REQUIRED ACTION: Print, in exact form, the lines below from the one containing "O 9.879 7.994 6.547" through the one containing "Zn 6.434 6.052 8.132", and omit all others.

Dataset records:
=== Section Start ===
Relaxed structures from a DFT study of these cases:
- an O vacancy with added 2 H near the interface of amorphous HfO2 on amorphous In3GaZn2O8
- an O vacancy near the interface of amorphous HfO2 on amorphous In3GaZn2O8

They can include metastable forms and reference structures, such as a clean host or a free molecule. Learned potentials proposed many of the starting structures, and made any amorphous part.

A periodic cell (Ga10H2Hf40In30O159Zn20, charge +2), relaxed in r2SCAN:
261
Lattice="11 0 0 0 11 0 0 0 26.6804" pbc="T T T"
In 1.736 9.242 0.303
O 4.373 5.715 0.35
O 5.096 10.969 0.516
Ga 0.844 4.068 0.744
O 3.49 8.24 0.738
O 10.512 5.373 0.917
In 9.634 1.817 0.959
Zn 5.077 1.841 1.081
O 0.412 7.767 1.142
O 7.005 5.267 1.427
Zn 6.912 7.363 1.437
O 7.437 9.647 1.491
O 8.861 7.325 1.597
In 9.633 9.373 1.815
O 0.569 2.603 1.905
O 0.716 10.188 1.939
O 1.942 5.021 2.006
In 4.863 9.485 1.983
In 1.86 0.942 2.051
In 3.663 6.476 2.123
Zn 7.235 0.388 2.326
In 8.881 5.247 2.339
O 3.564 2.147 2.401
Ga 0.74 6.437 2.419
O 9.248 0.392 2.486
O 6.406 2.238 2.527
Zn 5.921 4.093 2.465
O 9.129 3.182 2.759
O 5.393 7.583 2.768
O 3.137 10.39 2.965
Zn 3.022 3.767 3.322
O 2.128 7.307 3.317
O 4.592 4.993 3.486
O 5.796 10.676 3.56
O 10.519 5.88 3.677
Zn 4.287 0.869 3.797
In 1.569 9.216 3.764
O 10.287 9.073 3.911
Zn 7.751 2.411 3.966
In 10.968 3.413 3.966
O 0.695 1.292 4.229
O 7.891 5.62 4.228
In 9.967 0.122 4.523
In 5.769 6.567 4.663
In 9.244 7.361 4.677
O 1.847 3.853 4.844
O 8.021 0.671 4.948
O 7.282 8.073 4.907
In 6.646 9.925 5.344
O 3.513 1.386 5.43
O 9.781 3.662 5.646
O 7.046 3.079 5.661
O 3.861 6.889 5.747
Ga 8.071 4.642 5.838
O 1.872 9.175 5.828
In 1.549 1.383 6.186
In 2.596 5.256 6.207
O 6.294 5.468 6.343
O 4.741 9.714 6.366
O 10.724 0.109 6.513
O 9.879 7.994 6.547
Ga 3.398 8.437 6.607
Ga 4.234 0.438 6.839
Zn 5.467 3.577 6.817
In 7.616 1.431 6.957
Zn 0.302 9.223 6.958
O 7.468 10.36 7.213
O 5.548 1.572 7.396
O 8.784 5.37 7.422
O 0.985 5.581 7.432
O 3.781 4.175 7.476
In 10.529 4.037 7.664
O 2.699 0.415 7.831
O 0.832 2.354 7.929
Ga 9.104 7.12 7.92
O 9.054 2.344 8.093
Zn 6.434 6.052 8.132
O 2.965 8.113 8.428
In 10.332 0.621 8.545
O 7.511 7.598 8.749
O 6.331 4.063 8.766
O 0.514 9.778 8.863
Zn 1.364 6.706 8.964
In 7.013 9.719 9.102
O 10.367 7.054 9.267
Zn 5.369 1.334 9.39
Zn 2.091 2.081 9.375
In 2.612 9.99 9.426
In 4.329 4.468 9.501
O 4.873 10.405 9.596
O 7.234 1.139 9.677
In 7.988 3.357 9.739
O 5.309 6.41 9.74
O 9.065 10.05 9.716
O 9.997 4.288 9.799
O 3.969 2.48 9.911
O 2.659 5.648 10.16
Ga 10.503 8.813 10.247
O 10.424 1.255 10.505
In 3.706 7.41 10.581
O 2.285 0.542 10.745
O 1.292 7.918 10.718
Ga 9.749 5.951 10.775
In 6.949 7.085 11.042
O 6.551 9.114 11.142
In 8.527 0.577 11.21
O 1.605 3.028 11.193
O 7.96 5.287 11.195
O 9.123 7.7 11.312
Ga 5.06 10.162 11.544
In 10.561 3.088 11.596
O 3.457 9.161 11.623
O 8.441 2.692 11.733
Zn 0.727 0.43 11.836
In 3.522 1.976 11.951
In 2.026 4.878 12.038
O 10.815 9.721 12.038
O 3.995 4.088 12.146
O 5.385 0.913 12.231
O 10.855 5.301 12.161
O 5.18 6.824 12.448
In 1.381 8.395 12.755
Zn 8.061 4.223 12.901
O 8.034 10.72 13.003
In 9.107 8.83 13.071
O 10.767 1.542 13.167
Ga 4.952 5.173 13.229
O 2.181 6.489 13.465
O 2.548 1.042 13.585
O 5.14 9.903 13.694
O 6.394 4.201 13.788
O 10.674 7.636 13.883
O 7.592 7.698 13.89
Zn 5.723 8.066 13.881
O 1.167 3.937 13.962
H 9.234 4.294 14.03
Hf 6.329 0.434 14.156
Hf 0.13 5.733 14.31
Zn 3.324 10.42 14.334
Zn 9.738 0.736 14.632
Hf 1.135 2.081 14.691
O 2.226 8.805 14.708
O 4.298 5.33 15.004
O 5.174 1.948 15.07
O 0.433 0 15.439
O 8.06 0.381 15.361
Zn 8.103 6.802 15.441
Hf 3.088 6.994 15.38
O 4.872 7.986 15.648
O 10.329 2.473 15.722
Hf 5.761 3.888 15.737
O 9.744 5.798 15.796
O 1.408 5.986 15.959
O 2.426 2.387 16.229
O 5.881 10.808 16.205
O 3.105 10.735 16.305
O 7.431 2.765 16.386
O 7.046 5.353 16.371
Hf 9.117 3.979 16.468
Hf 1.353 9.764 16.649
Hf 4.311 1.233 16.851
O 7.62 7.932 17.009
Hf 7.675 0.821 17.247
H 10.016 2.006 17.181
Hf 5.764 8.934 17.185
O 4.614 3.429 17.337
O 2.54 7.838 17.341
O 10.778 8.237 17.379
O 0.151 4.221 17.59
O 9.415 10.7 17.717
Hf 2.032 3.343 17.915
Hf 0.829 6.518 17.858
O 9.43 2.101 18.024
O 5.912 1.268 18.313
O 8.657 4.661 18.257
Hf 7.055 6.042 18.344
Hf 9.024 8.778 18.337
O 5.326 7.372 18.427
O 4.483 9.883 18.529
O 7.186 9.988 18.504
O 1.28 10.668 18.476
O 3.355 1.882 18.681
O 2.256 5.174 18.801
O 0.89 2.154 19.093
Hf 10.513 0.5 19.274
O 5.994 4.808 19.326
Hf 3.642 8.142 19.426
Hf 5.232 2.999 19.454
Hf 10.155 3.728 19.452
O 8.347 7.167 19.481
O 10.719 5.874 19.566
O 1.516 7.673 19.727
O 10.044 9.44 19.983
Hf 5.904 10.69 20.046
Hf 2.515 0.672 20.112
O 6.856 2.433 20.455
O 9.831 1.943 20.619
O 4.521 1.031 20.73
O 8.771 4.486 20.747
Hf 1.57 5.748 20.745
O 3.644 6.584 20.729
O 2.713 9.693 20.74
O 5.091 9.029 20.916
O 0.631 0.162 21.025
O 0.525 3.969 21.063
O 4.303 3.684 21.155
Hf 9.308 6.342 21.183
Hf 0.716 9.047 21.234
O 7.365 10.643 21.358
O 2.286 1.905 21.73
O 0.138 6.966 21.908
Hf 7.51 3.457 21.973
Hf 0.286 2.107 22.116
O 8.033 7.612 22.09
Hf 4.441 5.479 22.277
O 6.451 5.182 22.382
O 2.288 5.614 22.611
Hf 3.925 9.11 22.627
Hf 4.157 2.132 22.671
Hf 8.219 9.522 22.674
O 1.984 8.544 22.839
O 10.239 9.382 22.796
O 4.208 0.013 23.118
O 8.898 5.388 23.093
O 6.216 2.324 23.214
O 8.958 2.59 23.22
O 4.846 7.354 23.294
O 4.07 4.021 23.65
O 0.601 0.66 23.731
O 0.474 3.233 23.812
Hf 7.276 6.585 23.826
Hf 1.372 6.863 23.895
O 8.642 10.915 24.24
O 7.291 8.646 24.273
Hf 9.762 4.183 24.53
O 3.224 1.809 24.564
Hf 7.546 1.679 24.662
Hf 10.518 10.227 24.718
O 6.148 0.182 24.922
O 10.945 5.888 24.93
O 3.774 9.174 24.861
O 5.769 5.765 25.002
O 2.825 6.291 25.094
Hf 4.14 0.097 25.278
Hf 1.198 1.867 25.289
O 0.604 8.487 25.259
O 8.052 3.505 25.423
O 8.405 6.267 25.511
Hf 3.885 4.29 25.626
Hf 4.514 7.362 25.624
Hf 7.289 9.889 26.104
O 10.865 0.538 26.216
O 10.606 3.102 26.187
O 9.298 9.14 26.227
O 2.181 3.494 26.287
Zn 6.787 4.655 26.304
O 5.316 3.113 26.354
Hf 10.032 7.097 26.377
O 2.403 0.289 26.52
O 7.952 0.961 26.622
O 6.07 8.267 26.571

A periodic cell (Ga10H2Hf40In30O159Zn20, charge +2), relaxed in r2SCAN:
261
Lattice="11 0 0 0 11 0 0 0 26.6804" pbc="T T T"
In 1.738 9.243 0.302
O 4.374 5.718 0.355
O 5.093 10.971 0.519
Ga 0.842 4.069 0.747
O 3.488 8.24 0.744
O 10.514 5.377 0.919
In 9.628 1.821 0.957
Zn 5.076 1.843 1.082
=== Section End ===
SOLUTION TO THIS TASK:
O 9.879 7.994 6.547
Ga 3.398 8.437 6.607
Ga 4.234 0.438 6.839
Zn 5.467 3.577 6.817
In 7.616 1.431 6.957
Zn 0.302 9.223 6.958
O 7.468 10.36 7.213
O 5.548 1.572 7.396
O 8.784 5.37 7.422
O 0.985 5.581 7.432
O 3.781 4.175 7.476
In 10.529 4.037 7.664
O 2.699 0.415 7.831
O 0.832 2.354 7.929
Ga 9.104 7.12 7.92
O 9.054 2.344 8.093
Zn 6.434 6.052 8.132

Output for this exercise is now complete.